* [The problem]
Output nothing but the lines from the first line of the entries to the line with "relaxed) 4.34 eV |", inclusive, exactly as they read.

* [Source information]
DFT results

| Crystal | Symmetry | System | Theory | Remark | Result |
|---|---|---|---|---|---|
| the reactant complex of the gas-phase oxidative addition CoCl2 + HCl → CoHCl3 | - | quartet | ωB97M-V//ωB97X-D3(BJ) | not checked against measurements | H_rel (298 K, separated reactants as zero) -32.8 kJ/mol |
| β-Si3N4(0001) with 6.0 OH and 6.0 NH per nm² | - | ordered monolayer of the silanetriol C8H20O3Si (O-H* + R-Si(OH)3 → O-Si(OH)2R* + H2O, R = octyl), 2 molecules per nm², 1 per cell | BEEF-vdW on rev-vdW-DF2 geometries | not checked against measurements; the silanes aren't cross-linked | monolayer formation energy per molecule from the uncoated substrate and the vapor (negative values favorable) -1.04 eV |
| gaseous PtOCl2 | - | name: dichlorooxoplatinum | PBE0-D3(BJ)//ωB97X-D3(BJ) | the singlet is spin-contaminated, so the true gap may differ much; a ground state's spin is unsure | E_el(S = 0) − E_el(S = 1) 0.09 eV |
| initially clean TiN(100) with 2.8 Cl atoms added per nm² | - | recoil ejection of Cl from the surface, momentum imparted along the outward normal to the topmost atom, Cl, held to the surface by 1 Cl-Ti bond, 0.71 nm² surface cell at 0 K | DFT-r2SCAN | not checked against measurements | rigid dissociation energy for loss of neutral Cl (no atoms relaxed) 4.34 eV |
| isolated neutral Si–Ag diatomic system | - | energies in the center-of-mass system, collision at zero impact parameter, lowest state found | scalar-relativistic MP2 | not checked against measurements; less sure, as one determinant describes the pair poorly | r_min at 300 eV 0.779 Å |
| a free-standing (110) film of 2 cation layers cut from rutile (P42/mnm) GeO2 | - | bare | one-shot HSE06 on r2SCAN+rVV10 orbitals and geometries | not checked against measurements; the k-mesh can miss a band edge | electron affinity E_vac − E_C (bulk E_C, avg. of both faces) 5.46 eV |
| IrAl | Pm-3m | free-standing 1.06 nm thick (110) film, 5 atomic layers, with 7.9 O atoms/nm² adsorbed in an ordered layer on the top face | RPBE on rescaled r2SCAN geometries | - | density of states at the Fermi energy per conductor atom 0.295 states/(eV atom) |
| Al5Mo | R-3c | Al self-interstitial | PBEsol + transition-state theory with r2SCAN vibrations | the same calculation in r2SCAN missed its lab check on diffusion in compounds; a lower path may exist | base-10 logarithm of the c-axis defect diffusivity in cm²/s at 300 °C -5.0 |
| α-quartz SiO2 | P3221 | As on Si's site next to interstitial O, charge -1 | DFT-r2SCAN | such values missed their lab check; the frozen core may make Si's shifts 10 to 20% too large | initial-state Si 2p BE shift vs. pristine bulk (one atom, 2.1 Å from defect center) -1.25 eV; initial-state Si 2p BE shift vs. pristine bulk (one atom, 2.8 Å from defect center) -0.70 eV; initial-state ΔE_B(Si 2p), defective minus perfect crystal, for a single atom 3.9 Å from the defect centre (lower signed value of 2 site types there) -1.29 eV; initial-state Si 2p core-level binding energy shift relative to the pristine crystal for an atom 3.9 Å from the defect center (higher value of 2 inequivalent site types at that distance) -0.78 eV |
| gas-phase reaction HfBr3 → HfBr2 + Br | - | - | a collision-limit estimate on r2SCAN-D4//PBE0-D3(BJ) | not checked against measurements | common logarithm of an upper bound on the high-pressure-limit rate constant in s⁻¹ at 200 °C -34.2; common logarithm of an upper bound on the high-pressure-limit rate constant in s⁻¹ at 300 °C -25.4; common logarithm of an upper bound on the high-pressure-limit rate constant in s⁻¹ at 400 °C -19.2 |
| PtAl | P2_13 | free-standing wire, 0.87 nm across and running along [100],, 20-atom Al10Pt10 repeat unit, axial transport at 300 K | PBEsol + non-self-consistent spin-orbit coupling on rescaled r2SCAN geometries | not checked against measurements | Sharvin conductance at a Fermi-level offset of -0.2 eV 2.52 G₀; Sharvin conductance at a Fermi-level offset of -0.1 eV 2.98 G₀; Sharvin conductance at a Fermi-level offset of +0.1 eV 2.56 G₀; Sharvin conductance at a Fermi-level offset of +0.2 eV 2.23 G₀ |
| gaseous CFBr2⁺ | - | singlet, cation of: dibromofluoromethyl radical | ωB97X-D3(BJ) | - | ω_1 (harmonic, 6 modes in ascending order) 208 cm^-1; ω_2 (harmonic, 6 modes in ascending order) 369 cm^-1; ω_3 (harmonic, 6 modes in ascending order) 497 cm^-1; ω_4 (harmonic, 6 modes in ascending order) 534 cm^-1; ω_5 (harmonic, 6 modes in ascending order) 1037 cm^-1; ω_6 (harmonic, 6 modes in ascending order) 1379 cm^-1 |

* [Task output]
DFT results

| Crystal | Symmetry | System | Theory | Remark | Result |
|---|---|---|---|---|---|
| the reactant complex of the gas-phase oxidative addition CoCl2 + HCl → CoHCl3 | - | quartet | ωB97M-V//ωB97X-D3(BJ) | not checked against measurements | H_rel (298 K, separated reactants as zero) -32.8 kJ/mol |
| β-Si3N4(0001) with 6.0 OH and 6.0 NH per nm² | - | ordered monolayer of the silanetriol C8H20O3Si (O-H* + R-Si(OH)3 → O-Si(OH)2R* + H2O, R = octyl), 2 molecules per nm², 1 per cell | BEEF-vdW on rev-vdW-DF2 geometries | not checked against measurements; the silanes aren't cross-linked | monolayer formation energy per molecule from the uncoated substrate and the vapor (negative values favorable) -1.04 eV |
| gaseous PtOCl2 | - | name: dichlorooxoplatinum | PBE0-D3(BJ)//ωB97X-D3(BJ) | the singlet is spin-contaminated, so the true gap may differ much; a ground state's spin is unsure | E_el(S = 0) − E_el(S = 1) 0.09 eV |
| initially clean TiN(100) with 2.8 Cl atoms added per nm² | - | recoil ejection of Cl from the surface, momentum imparted along the outward normal to the topmost atom, Cl, held to the surface by 1 Cl-Ti bond, 0.71 nm² surface cell at 0 K | DFT-r2SCAN | not checked against measurements | rigid dissociation energy for loss of neutral Cl (no atoms relaxed) 4.34 eV |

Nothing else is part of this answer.